## WORK TO COMPLETE
Every line in the listing below from the one with "demicheleite-(I) (BiSI) &" through the one with "Ni2TaAl & Fm-3m" is to be reproduced exactly, both ends included; leave out the rest.

## DATA RECORDS
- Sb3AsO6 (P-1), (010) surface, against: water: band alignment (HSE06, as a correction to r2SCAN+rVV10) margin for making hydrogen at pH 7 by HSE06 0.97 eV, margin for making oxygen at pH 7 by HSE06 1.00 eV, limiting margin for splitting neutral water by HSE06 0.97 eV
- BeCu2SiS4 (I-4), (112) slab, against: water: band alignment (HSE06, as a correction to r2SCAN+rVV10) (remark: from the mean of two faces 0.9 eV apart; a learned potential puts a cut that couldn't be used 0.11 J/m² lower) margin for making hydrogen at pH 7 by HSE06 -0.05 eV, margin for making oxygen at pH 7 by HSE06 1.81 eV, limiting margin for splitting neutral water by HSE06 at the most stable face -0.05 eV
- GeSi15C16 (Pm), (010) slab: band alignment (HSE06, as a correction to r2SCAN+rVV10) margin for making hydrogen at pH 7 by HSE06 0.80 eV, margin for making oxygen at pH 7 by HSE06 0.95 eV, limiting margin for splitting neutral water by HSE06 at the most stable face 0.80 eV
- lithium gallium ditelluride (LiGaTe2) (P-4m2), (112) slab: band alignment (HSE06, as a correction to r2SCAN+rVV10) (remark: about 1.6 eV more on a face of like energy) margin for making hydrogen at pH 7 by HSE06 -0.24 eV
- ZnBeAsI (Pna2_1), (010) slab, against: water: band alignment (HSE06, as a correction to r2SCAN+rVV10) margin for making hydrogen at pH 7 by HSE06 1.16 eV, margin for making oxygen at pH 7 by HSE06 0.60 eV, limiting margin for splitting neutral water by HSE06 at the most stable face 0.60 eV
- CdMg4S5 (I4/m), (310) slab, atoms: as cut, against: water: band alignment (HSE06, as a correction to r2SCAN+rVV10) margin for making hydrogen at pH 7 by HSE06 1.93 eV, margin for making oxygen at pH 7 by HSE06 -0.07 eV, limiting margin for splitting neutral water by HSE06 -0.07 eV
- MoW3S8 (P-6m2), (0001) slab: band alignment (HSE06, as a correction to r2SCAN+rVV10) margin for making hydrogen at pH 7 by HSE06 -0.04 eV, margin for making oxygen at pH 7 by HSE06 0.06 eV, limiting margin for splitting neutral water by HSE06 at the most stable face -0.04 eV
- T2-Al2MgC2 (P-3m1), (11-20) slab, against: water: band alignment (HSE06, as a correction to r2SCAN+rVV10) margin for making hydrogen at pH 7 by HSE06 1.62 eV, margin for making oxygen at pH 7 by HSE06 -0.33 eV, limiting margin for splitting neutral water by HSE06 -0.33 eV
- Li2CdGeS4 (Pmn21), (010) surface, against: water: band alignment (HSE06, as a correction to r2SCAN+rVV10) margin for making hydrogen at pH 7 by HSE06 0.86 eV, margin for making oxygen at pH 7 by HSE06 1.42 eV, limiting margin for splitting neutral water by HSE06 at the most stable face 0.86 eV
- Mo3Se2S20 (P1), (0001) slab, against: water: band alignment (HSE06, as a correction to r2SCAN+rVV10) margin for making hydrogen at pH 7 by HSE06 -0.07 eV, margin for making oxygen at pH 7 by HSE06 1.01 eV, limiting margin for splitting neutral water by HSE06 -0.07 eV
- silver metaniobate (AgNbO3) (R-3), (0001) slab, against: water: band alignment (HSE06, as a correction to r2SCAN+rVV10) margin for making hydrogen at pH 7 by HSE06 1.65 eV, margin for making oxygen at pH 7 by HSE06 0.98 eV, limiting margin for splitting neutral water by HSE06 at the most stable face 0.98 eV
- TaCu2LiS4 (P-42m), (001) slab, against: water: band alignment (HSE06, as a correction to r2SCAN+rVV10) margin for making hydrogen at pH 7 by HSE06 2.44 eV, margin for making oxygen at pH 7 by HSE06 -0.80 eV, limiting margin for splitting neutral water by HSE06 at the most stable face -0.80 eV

---

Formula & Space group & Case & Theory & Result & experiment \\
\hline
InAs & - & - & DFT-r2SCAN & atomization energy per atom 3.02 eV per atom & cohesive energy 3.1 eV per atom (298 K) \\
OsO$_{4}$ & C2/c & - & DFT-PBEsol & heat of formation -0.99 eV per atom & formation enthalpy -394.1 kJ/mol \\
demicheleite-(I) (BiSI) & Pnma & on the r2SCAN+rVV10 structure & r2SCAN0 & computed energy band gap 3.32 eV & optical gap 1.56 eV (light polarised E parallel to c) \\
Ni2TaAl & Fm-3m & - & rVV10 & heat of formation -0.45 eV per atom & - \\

--

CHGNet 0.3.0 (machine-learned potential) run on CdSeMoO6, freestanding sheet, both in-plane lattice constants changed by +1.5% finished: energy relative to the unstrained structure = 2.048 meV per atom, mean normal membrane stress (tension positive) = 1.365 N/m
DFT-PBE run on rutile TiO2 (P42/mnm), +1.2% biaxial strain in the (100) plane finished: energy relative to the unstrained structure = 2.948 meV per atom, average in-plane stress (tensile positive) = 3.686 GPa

## REPLY TO THE TASK
demicheleite-(I) (BiSI) & Pnma & on the r2SCAN+rVV10 structure & r2SCAN0 & computed energy band gap 3.32 eV & optical gap 1.56 eV (light polarised E parallel to c) \\
Ni2TaAl & Fm-3m & - & rVV10 & heat of formation -0.45 eV per atom & - \\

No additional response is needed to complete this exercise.